## Work required:
Copy the lines verbatim, beginning with the line that contains "At the MACE-MPA-0 (machine-learned potential) level, Y3CuGa2Al3" and continuing through the end of the data, and only those lines.

## Data provided:
When tetragonal KBiHf2O6 (space group #99) is calculated with DFT (r2SCAN), the density ρ is 8.162 g cm⁻³, the mean NN distance is 2.144 Å, the a is 5.862 Å and the average of the 5 shortest interatomic distances from the Hf site is 2.067 Å.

Calculated properties

* orthorhombic CoNiCu3 in Imm2, strained +1.8% in shear between [001] and [010]: PBEsol magnetic moment 0.37 μB/atom
* tetragonal ZnCoC4N4Se4 in I-4: LDA magnetic moment 0.21 μB/atom
* Na2CuTlF6 in Fm-3m: PBEsol magnetic moment 0.03 μB/atom
* CaCu2VS4 in I-42m, at 3 GPa: SCAN magnetic moment 0.12 μB/atom
* tetragonal manganese telluride (MnTe) in I4/m: PBEsol magnetic moment 1.31 μB/atom
* Mn2Fe3Ni2 in I4mm, -3% biaxial strain in the (110) plane, other dimensions held: HSE06 magnetic moment 1.90 μB/atom
* orthorhombic C6H15Cl3CuN2O in Pna21, at a pressure of 1 GPa: rVV10 magnetic moment 0.04 μB/atom
* tetragonal Sc3Cu4 in I4/mmm, under biaxial strain of -1.6% in the (001) plane: r²SCAN+rVV10 magnetic moment 0.15 μB/atom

Calculated properties

We ran r2SCAN on B1-phase Al₀.₆₇Sc₀.₃₃N with In occupying 16.7% of cation sites (cell and ions relaxed to zero stress, single Al₂₄Sc₁₆In₈N₄₈ SQS cell) (remark: the same calculation in r2SCAN+rVV10 missed its lab check) and found that its energy relative to the wurtzite phase is 214.0 meV per formula unit. When Ca_i in amorphous InGaZnO₄ (charge +2, Fermi level at the gap centre, ⟨lowest-energy site⟩ averaged over the simulation cells) is calculated with DD-PBE0 on r²SCAN geometries (remark: not checked against measurements; a learned potential made the glass), the solution energy (against a free Ca atom) is -8.22 eV.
At the r2SCAN+D3(BJ) level, substitutional Nb on the S site (Nb_S) in sulfur trioxide [No. 14] (1 out of 8) shows a computed widest gap near the Fermi level of 3.351 eV and a computed gap between filled and empty levels of 1.563 eV.
At the MACE-MPA-0 (machine-learned potential) level, Na3Ba3PBi2 [No. 189] (remark: without LO-TO splitting) shows a highest zone-center phonon of 178 cm⁻¹.
At the r2SCAN level, substitutional Sn on the Ga site (Sn_Ga) (13-fold site) in Ga4Co2RuY [No. 166] (1 out of 16) shows a density of states within about 0.4 eV of the Fermi level of 0.516 states/eV per atom.
At the LDA level, Ni2UP2 (100) [No. 139] (t_film = 3.7 Å) shows a magnetic moment of 0.5 μB per atom.
At the SOGGA11 level, BiCu3S4 [No. 215] shows a volume of 21 Å³ per atom.
At the r2SCAN level, rock-salt tantalum carbide (001) (t_film = 8.9 Å) shows a mean distance to the nearest neighbour of 2.131 Å, a distance between the film's outermost nuclei of 6.804 Å and a shortest distance between two atoms of 2.036 Å.
At the HSE06 level, Au2RhSc [No. 119] shows a density of states within about 0.4 eV of the Fermi level of 0.321 states/eV per atom.
At the HSE12 level, the (001) surface of RhPtPd4 [C2/m] (4.2 Å film) shows a density of states within about 0.2 eV of the Fermi level of 0.803 states/eV per atom.
According to PBEsol, a film, in (100) orientation, of Co3FeSc4 (thickness ≈ 9 Å, indexed as {110} in the underlying cubic cell, Ni substituted for the outermost Co) has a work function of 3.9 eV.
At the PET-OMat-S (machine-learned potential) level, BiCd2NaKSb [No. 8] shows a volume of 32 Å³ per atom.
At the WC level, substitutional Sn on the C site (Sn_C) (next to 4 Nb) in Nb2ZrSi2C5 [No. 156] (1 out of 20) shows a density of states within about 0.4 eV of the Fermi level of 0.272 states/eV per atom.
At the SOGGA level, Zn13Al2Cd9O24 [No. 143] (two solute atoms far from each other) (remark: doubtful: the moment doesn't fit the electron count, so bands are partly filled on this k-mesh) shows a net spin moment of the cell of 0.804 μB and a largest spin moment on one atom of 0.033 μB.
According to r2SCAN, Al2GaPAs2 (100) [No. 71] (t_film = 3.6 Å) has a surface energy of 0.4 J/m².
According to r2SCAN+rVV10, substitutional Sn on the In site (Sn_In) in InBa3Se4Cl [No. 140] (1 out of 4) has a net spin moment of the cell of 1 μB and a largest spin moment on one atom of 0.190 μB.
According to HSEsol, the (001) surface of Pd8InSn2 [Immm] (18.2 Å film) has a work function of 4.8 eV.
At the r2SCAN level, the (110) surface of MgZrRhZn [F-43m] (9.1 Å film) shows a density of states within about 0.2 eV of the Fermi level of 0.705 states/eV per atom.
According to r2SCAN+rVV10, the (100) surface of VP [I41md] (14.1 Å film) has a work function of 4.9 eV.
At the HSE06 level, Zn2GeSi2O8 [No. 12] (remark: doubtful: it includes the strain energy of another functional's geometry) shows a formation energy of -2.1 eV per atom.
At the PBEsol level, palladium sulfide (101) [No. 131] (t_film = 12.1 Å) shows an electron affinity of 5.4 eV.
At the MACE-MPA-0 (machine-learned potential) level, Y3CuGa2Al3 [P-62m] shows a shear modulus (Hill average) of 48.16 GPa, a Young's modulus (Hill average) of 119.5 GPa, an elastic constant C11 of 128.1 GPa, an elastic constant C12 of 52.30 GPa, an elastic constant C13 of 50.39 GPa and an elastic constant C33 of 127.9 GPa.
At the r2SCAN+rVV10+SOC level, Ge5Te6 [C2/m] shows a computed band gap of 0.0 eV.
According to BEEF-vdW, Re substituting for W (next to 8 W) in W3Mo [Fm-3m] (1 in 24) (remark: doubtful: it includes the strain energy of another functional's geometry) has a substitution energy of 0.0 eV.
According to vdW-DF2, Al2Ti5C3 MAX phase has a density of states within about 0.4 eV of the Fermi level of 0.376 states/eV per atom.
At the HSE06 level, calcium diselenite [No. 15] shows a computed smallest direct gap of 5.189 eV and a hole mass (harmonic mean over directions) of 3.044 m_e.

## Your solution:
At the MACE-MPA-0 (machine-learned potential) level, Y3CuGa2Al3 [P-62m] shows a shear modulus (Hill average) of 48.16 GPa, a Young's modulus (Hill average) of 119.5 GPa, an elastic constant C11 of 128.1 GPa, an elastic constant C12 of 52.30 GPa, an elastic constant C13 of 50.39 GPa and an elastic constant C33 of 127.9 GPa.
At the r2SCAN+rVV10+SOC level, Ge5Te6 [C2/m] shows a computed band gap of 0.0 eV.
According to BEEF-vdW, Re substituting for W (next to 8 W) in W3Mo [Fm-3m] (1 in 24) (remark: doubtful: it includes the strain energy of another functional's geometry) has a substitution energy of 0.0 eV.
According to vdW-DF2, Al2Ti5C3 MAX phase has a density of states within about 0.4 eV of the Fermi level of 0.376 states/eV per atom.
At the HSE06 level, calcium diselenite [No. 15] shows a computed smallest direct gap of 5.189 eV and a hole mass (harmonic mean over directions) of 3.044 m_e.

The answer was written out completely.